_EXERCISE DETAILS_
Please give back an exact reproduction of the lines from the one with "Task: estimate the ML-DFT (r2SCAN) result for Sr3Ca3Sn6Au16" through the end of the entries below, and no others.

_DATASET EXTRACT_
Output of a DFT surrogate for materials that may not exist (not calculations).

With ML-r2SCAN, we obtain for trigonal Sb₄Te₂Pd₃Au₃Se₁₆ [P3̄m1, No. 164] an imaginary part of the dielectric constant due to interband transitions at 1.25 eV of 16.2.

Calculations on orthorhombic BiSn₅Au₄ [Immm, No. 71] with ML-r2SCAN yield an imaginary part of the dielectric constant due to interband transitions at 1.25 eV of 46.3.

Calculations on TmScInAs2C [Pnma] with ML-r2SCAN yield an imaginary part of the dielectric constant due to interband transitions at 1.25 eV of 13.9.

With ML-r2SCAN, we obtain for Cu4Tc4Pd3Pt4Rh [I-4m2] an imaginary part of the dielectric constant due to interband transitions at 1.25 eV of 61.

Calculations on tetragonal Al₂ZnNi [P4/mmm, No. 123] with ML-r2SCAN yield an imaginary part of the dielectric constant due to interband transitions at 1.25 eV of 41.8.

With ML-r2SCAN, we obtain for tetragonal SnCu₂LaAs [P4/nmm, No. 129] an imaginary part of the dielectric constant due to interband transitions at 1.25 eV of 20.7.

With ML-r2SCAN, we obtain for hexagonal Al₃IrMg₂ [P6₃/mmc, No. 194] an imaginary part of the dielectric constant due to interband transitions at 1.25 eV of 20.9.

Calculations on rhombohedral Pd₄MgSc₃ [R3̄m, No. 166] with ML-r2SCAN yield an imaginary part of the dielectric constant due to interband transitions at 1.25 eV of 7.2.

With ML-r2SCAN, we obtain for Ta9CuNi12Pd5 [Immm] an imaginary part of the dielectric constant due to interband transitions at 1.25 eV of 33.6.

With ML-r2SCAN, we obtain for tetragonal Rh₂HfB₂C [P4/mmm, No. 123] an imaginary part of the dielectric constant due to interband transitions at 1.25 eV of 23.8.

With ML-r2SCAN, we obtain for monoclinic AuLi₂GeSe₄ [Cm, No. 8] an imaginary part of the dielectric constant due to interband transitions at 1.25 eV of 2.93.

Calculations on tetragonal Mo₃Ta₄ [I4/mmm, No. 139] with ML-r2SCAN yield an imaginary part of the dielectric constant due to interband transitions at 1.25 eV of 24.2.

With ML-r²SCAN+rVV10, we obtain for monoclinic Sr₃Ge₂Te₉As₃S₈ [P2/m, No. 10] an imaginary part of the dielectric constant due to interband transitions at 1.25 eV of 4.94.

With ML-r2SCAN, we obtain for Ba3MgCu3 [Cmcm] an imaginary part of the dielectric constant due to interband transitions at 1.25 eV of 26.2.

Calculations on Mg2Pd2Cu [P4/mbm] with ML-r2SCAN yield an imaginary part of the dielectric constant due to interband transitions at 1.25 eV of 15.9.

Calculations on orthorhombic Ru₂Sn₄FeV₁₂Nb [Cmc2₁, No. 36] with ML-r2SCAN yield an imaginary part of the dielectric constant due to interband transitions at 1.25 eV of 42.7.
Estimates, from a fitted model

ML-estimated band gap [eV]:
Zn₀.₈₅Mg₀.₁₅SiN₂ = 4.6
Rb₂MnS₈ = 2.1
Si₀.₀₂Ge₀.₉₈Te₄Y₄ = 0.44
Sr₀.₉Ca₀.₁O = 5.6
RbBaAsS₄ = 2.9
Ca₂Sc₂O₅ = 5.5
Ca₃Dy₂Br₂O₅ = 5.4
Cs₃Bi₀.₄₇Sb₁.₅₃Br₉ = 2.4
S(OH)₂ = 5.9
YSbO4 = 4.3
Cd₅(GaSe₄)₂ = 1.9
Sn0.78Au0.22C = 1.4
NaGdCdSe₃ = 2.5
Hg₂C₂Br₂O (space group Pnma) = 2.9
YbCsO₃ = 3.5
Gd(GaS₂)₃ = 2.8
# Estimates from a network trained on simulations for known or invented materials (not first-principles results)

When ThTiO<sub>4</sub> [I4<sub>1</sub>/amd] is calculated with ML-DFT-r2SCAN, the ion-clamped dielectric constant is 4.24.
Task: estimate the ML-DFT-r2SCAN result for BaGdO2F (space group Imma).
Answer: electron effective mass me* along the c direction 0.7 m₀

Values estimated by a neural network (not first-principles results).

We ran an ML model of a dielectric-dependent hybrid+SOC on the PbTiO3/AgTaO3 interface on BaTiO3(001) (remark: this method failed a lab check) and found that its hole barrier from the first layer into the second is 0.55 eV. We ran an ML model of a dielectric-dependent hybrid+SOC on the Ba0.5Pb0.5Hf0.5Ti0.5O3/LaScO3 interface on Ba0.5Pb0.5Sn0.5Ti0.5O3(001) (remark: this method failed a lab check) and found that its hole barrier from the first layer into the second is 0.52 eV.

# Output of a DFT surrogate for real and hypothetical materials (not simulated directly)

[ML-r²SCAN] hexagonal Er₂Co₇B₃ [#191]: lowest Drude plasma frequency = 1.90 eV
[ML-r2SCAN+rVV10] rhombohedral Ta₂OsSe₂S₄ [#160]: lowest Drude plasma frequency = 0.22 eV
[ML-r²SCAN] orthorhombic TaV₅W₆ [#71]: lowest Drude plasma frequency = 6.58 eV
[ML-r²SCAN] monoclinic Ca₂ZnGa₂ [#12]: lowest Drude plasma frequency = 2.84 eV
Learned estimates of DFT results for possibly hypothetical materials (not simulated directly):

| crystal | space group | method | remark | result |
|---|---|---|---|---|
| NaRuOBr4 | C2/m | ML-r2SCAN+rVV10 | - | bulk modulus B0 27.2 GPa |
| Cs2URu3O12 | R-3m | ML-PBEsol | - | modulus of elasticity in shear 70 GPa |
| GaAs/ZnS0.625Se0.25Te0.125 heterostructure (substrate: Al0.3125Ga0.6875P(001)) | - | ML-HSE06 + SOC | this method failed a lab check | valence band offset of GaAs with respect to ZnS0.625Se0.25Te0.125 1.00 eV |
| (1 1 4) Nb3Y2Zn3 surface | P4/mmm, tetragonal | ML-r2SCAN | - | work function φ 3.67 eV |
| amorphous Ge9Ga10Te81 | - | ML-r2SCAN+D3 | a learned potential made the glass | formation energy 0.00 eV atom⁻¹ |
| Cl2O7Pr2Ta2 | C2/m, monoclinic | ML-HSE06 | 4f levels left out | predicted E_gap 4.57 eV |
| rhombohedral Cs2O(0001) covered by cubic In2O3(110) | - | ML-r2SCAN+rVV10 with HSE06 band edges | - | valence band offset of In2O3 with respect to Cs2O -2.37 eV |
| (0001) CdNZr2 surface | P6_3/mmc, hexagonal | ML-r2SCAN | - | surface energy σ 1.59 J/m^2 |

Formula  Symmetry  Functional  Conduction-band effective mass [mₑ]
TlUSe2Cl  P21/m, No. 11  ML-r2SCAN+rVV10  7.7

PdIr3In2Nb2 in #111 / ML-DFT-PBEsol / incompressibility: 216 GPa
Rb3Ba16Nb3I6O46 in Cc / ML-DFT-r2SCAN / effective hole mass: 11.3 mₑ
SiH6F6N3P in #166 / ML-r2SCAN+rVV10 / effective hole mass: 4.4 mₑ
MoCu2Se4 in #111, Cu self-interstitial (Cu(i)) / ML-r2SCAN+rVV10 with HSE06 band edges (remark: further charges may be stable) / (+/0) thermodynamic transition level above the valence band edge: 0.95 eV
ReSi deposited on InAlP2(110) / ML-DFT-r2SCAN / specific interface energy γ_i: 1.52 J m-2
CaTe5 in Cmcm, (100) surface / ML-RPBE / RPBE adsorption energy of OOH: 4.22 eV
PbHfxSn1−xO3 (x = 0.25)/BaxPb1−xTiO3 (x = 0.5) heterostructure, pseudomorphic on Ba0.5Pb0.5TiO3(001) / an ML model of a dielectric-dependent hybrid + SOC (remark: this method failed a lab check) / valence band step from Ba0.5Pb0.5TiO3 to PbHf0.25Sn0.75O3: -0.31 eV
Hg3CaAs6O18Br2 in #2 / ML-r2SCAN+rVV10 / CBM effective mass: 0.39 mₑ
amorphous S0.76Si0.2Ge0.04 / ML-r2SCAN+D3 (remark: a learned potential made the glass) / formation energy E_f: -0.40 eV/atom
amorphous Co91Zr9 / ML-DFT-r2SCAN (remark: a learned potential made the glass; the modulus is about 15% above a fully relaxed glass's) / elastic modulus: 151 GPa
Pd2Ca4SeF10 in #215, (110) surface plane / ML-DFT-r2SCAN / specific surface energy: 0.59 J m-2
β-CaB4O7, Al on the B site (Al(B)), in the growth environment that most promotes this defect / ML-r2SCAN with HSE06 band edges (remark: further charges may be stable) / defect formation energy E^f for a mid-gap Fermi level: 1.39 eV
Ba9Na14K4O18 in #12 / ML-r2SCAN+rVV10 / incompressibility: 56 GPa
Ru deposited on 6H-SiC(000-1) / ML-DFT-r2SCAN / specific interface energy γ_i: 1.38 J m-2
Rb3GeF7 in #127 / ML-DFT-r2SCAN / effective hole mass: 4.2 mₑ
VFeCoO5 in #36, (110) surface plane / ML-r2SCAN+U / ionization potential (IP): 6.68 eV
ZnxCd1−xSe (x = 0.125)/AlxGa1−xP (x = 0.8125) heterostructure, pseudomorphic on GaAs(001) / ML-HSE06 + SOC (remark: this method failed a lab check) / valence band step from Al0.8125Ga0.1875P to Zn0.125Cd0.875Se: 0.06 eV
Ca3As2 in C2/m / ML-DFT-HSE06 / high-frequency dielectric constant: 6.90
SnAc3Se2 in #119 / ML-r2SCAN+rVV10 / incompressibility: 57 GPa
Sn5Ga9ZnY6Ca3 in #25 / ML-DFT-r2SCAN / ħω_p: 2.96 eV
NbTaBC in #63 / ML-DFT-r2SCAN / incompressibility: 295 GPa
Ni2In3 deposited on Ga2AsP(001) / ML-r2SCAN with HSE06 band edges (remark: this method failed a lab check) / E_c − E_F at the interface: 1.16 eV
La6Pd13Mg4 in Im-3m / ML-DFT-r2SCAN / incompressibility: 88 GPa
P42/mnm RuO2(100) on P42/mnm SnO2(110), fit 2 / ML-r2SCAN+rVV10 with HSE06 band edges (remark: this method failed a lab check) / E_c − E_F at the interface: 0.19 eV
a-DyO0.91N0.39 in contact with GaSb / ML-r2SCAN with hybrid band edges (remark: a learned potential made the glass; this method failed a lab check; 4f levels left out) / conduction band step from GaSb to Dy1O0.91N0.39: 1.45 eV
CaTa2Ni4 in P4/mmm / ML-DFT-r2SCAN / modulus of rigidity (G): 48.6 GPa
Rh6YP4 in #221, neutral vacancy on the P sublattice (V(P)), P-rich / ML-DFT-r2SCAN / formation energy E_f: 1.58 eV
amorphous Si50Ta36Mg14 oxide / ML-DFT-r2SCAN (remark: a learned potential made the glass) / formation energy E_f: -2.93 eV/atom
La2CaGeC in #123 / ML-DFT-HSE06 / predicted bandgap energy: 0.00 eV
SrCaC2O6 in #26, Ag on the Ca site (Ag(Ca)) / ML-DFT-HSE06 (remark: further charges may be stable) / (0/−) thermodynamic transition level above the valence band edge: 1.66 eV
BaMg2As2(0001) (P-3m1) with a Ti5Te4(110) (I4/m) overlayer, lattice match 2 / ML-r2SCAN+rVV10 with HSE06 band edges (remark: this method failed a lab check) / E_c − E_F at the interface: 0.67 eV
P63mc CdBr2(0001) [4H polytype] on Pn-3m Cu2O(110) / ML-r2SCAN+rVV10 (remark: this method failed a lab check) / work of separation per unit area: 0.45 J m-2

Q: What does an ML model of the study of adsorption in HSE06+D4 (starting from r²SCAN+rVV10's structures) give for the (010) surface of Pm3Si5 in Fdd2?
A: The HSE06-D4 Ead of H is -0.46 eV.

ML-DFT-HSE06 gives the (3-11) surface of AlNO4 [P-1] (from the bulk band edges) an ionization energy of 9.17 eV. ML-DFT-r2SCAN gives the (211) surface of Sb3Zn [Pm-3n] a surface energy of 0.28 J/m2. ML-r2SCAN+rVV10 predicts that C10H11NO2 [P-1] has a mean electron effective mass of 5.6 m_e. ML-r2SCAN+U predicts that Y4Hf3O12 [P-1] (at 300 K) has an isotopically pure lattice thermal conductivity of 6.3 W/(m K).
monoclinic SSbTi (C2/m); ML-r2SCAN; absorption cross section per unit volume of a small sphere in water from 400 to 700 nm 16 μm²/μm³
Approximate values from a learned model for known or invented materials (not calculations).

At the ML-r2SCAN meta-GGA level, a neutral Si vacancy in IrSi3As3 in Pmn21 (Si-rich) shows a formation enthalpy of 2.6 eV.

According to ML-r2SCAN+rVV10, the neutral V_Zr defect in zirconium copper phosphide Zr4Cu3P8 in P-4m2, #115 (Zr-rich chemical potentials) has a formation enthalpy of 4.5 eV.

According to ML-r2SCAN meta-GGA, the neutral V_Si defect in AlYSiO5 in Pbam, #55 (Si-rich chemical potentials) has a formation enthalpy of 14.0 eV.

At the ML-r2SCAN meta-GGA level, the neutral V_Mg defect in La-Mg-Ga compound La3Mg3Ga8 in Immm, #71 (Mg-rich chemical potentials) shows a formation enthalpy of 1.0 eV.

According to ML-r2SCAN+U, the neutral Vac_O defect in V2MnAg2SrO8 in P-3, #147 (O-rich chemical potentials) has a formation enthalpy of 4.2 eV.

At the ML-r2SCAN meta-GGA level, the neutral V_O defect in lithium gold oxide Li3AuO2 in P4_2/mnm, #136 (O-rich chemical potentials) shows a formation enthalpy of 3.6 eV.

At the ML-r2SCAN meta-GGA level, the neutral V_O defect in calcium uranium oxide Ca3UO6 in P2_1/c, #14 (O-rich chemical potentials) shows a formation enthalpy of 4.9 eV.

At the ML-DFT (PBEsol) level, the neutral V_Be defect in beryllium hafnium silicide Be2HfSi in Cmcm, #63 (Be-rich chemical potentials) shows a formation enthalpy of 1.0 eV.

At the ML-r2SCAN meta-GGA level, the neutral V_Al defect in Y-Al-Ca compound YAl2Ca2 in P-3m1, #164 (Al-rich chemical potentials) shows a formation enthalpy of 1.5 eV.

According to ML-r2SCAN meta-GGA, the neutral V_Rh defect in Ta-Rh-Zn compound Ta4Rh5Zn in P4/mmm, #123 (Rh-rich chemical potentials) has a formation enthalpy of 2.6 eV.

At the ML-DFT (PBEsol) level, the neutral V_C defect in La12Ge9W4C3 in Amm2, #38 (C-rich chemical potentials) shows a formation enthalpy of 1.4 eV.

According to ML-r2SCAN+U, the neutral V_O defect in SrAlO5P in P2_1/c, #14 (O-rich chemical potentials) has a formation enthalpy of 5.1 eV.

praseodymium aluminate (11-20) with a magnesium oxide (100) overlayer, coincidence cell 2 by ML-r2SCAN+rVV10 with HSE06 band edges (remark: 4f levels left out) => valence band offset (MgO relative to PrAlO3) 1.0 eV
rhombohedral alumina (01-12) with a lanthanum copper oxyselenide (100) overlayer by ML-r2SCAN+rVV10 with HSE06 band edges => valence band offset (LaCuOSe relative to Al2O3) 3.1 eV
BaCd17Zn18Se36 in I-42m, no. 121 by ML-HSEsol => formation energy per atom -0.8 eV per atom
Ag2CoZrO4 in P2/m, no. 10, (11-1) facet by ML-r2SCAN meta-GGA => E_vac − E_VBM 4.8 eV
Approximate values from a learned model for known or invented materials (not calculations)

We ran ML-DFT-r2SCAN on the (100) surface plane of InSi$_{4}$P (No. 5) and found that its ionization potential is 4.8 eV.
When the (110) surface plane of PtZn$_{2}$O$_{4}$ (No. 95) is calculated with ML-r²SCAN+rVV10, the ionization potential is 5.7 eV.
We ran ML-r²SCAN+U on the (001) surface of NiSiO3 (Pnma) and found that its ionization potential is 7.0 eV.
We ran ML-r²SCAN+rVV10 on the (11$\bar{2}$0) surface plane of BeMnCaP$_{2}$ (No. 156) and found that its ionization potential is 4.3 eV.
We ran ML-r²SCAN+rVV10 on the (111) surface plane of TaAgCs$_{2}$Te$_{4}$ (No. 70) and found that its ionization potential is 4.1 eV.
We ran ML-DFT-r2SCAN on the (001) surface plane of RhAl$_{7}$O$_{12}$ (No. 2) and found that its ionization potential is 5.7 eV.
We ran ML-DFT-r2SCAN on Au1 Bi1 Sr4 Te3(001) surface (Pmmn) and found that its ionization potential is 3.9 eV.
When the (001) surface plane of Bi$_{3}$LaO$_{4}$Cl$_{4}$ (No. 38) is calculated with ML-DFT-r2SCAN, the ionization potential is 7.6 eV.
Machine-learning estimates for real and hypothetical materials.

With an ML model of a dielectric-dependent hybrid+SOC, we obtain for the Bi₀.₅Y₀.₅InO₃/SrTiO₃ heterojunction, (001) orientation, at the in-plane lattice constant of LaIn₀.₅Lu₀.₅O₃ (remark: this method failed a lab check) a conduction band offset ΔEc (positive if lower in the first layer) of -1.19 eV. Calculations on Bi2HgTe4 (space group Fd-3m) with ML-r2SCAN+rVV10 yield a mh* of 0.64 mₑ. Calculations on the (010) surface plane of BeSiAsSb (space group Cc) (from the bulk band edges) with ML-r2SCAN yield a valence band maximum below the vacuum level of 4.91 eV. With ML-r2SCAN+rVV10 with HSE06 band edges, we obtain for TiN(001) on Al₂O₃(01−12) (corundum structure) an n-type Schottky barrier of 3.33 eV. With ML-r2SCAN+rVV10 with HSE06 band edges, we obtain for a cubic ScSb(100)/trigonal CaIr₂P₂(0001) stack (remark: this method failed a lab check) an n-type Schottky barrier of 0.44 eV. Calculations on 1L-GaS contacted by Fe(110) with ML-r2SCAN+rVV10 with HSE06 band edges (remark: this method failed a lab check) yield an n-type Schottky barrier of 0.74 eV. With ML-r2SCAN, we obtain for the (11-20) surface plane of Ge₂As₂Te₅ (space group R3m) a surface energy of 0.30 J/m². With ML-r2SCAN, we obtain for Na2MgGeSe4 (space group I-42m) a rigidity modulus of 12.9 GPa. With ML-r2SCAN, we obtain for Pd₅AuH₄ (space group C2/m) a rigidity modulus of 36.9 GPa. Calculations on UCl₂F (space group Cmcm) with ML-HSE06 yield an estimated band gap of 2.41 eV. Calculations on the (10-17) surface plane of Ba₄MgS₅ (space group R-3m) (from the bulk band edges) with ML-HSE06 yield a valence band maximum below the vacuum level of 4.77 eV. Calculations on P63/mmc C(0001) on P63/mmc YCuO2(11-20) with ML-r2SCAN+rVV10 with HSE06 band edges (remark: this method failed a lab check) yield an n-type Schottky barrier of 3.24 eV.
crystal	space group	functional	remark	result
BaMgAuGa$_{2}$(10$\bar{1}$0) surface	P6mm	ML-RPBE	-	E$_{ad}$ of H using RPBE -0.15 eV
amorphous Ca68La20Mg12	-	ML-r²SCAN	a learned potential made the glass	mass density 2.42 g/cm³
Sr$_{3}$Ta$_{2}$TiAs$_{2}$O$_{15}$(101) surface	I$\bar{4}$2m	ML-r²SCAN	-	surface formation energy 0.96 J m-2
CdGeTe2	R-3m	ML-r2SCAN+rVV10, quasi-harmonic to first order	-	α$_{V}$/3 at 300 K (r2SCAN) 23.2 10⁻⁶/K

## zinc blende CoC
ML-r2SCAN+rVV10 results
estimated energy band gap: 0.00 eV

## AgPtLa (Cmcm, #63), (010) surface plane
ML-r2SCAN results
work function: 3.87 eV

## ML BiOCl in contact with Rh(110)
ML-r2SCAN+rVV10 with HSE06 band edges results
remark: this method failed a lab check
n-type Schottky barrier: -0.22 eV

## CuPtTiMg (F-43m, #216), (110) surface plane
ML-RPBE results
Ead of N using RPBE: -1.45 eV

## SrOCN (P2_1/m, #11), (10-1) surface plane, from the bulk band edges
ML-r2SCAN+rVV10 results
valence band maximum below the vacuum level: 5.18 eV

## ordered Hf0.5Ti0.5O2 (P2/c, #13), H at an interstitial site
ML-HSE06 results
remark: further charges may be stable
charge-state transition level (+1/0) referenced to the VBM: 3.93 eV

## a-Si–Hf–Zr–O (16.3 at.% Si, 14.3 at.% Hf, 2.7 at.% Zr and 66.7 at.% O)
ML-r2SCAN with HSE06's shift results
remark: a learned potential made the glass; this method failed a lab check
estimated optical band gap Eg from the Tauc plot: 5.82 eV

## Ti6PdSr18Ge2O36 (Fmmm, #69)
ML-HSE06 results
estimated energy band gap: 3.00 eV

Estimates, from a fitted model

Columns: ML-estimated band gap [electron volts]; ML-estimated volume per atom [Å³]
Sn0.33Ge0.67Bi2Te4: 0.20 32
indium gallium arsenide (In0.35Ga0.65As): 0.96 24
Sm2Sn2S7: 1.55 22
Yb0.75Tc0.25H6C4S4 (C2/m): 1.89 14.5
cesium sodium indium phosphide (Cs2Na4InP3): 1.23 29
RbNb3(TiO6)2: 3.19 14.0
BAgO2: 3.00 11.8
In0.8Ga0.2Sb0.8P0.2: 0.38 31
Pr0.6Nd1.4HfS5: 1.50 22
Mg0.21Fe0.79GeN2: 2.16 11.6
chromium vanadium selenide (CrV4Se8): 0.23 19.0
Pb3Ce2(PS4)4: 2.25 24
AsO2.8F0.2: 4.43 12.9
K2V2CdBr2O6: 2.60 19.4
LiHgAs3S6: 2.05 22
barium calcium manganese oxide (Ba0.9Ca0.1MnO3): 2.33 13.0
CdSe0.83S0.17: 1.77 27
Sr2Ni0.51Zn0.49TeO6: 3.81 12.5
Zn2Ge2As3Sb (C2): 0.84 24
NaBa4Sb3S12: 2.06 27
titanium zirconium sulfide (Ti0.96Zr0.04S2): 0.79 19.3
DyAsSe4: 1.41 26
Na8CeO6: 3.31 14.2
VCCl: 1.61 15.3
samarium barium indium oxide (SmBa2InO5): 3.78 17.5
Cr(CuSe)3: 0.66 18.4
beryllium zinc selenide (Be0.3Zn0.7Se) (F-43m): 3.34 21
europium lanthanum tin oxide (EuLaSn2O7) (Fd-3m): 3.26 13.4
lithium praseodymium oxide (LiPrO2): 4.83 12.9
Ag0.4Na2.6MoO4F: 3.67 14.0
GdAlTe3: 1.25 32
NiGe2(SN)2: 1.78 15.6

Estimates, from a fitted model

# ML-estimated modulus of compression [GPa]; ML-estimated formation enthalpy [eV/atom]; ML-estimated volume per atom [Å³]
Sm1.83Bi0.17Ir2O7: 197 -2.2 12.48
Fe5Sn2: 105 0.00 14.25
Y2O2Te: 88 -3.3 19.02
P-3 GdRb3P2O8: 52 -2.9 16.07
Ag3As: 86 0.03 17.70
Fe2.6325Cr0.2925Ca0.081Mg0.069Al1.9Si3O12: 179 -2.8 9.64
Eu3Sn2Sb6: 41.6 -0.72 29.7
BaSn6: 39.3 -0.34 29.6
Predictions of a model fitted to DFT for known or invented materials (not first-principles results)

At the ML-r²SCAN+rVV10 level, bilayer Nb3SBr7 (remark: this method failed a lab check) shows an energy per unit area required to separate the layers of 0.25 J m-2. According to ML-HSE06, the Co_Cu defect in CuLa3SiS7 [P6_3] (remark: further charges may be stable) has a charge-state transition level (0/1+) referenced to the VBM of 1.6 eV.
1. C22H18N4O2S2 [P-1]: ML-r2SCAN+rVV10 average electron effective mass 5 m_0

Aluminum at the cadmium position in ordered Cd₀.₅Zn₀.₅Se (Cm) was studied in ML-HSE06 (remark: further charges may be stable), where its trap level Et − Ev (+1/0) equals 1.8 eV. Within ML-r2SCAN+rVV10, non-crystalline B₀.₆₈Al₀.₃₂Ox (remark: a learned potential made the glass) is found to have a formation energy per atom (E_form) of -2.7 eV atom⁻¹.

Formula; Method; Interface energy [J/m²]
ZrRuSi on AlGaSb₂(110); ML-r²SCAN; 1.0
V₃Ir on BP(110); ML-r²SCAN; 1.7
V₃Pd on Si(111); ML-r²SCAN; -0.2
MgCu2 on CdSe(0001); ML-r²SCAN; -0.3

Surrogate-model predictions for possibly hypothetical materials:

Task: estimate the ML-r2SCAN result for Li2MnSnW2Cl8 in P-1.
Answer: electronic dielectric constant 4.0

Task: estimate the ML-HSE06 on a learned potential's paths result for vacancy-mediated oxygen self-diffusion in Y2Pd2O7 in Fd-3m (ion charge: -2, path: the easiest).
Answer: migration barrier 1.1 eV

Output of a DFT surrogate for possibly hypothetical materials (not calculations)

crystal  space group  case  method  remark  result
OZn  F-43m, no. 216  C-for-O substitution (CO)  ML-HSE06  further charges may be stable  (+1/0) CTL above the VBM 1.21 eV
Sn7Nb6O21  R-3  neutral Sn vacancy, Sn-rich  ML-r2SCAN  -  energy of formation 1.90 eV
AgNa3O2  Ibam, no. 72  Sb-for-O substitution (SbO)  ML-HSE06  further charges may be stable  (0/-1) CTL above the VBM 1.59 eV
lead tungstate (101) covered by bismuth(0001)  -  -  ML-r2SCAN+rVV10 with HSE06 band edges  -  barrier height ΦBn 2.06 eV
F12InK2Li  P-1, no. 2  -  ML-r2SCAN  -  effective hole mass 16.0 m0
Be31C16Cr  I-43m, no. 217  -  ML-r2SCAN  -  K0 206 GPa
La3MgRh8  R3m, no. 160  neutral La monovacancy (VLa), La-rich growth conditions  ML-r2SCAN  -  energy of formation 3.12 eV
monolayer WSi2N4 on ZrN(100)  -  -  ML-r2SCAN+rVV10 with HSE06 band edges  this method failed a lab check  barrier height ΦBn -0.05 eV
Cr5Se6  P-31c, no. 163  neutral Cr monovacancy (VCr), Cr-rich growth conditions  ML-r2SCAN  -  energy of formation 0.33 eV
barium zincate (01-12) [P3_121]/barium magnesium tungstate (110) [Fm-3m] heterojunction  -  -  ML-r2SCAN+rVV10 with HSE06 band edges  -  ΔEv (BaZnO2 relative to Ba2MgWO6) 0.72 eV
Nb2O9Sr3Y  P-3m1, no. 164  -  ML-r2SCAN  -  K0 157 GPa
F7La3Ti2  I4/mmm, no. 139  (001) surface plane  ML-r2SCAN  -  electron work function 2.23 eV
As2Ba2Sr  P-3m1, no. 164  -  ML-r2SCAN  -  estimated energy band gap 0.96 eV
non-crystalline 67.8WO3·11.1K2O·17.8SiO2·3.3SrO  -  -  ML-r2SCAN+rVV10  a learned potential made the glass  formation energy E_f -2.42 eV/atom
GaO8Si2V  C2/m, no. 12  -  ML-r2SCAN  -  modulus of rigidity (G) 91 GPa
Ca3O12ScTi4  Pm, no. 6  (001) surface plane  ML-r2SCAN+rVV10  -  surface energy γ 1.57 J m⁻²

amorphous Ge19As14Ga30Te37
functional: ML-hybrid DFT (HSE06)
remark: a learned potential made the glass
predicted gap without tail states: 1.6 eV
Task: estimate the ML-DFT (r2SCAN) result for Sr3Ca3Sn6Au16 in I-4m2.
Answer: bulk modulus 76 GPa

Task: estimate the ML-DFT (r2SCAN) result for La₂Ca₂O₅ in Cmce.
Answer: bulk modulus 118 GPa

_REPLY_
Task: estimate the ML-DFT (r2SCAN) result for Sr3Ca3Sn6Au16 in I-4m2.
Answer: bulk modulus 76 GPa

Task: estimate the ML-DFT (r2SCAN) result for La₂Ca₂O₅ in Cmce.
Answer: bulk modulus 118 GPa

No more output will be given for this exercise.